**Exercise instructions:**
Make an exact copy of the lines starting at the top of the listing below and ending at the line that contains "With ML-r²SCAN with HSE06 band edges, we obtain for a", inclusive.

━━ Data in this exercise

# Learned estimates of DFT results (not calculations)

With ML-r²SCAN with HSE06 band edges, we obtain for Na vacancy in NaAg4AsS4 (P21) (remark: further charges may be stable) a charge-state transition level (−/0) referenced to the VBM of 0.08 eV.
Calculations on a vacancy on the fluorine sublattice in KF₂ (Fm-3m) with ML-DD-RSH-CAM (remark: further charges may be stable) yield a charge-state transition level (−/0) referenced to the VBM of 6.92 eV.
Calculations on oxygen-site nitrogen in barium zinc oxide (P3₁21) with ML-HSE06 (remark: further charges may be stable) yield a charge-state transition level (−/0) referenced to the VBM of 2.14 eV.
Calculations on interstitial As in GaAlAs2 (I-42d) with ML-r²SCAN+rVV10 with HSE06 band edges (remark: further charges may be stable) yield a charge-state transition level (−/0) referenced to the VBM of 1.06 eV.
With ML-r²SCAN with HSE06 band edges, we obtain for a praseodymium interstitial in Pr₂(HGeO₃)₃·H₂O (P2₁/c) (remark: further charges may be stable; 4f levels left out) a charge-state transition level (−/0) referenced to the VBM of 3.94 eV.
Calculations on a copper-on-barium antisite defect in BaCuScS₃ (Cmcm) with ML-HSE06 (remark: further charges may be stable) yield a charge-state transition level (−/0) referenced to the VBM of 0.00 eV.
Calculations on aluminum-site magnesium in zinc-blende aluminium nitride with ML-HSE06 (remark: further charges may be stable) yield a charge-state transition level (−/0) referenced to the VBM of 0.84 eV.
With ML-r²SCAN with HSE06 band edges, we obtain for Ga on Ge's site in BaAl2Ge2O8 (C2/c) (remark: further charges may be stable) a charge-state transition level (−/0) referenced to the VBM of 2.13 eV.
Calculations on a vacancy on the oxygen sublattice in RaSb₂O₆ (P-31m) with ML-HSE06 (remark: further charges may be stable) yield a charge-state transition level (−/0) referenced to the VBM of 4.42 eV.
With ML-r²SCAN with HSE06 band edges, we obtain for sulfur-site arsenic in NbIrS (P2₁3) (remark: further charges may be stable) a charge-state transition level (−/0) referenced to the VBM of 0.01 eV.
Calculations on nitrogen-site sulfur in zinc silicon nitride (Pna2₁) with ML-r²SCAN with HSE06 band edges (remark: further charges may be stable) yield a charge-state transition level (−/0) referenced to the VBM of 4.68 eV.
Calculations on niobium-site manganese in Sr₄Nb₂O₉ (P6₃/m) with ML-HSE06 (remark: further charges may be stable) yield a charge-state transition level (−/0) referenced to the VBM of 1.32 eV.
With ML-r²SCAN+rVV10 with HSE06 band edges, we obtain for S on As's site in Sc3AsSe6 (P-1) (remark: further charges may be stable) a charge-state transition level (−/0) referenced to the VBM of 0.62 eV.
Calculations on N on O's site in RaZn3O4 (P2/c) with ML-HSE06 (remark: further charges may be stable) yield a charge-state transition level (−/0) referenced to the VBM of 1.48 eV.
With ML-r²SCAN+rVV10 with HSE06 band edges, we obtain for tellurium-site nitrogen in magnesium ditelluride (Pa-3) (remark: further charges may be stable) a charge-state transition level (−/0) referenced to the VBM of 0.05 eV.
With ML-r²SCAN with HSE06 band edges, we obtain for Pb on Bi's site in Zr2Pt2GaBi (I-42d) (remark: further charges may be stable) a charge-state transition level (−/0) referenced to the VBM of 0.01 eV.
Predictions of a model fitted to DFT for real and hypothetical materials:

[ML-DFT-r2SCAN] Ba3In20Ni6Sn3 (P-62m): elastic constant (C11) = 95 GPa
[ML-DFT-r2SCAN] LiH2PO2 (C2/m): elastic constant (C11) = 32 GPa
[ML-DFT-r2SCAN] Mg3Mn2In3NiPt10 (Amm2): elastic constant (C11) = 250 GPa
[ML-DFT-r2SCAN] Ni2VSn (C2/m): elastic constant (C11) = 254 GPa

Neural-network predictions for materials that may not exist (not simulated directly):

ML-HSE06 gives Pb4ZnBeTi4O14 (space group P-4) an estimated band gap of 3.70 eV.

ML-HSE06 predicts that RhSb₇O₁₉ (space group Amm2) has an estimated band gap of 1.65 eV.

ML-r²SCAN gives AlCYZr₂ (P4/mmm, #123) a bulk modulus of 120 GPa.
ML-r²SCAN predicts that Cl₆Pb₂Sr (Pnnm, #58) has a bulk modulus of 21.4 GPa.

━━━━

**Solution to this exercise:**
# Learned estimates of DFT results (not calculations)

With ML-r²SCAN with HSE06 band edges, we obtain for Na vacancy in NaAg4AsS4 (P21) (remark: further charges may be stable) a charge-state transition level (−/0) referenced to the VBM of 0.08 eV.
Calculations on a vacancy on the fluorine sublattice in KF₂ (Fm-3m) with ML-DD-RSH-CAM (remark: further charges may be stable) yield a charge-state transition level (−/0) referenced to the VBM of 6.92 eV.
Calculations on oxygen-site nitrogen in barium zinc oxide (P3₁21) with ML-HSE06 (remark: further charges may be stable) yield a charge-state transition level (−/0) referenced to the VBM of 2.14 eV.
Calculations on interstitial As in GaAlAs2 (I-42d) with ML-r²SCAN+rVV10 with HSE06 band edges (remark: further charges may be stable) yield a charge-state transition level (−/0) referenced to the VBM of 1.06 eV.
With ML-r²SCAN with HSE06 band edges, we obtain for a praseodymium interstitial in Pr₂(HGeO₃)₃·H₂O (P2₁/c) (remark: further charges may be stable; 4f levels left out) a charge-state transition level (−/0) referenced to the VBM of 3.94 eV.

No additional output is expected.